# TASK OBJECTIVE:
Within the data below, state how many lines contain the string "Cmcm". Provide the number only.

--- PROVIDED DATA Enclosed Below ---

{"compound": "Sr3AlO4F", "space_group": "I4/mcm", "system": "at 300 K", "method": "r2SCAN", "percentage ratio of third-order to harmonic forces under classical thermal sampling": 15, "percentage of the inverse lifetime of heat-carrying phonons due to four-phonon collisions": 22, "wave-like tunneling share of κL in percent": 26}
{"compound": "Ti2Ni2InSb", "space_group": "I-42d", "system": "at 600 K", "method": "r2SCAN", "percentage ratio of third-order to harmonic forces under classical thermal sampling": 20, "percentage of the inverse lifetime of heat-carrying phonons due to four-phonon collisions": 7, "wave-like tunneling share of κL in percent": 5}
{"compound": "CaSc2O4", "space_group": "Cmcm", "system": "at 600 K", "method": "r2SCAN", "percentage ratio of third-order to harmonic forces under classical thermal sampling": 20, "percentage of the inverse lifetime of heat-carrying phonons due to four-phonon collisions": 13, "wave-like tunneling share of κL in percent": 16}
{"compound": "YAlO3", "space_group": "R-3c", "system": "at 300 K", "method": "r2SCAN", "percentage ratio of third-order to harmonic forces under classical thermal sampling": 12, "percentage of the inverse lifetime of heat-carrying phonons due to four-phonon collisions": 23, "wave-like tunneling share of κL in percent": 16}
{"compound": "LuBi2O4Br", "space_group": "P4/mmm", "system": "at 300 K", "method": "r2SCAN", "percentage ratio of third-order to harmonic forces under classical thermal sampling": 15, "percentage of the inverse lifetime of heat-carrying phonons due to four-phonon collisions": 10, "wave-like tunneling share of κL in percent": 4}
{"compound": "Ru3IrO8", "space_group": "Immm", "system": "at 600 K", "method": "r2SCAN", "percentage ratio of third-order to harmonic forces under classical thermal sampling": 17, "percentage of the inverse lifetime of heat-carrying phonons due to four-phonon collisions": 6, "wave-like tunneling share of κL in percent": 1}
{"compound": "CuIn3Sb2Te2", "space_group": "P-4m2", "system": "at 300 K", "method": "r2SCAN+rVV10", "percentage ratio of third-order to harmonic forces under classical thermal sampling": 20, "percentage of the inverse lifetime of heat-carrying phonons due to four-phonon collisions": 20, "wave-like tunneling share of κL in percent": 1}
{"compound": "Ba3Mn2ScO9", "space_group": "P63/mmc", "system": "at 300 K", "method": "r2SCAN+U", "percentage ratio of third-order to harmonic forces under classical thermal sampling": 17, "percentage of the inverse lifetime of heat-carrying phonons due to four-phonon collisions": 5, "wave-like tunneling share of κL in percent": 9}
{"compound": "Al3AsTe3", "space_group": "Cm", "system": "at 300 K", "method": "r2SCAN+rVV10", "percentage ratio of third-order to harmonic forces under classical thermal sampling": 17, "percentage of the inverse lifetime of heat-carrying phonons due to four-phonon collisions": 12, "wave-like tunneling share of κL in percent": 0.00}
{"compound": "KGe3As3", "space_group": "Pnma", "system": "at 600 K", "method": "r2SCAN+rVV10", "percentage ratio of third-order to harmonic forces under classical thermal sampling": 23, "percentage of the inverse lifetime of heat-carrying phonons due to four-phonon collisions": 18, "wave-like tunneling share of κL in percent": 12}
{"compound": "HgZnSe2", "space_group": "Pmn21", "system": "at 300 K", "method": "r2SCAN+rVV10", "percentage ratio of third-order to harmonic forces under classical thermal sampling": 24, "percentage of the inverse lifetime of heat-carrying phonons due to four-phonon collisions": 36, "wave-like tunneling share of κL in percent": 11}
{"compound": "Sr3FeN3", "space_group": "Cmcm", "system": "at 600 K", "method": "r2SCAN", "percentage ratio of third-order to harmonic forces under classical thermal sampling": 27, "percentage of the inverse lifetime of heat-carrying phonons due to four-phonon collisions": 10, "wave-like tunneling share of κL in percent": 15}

--- End of Enclosed PROVIDED DATA ---

# YOUR SOLUTION:
2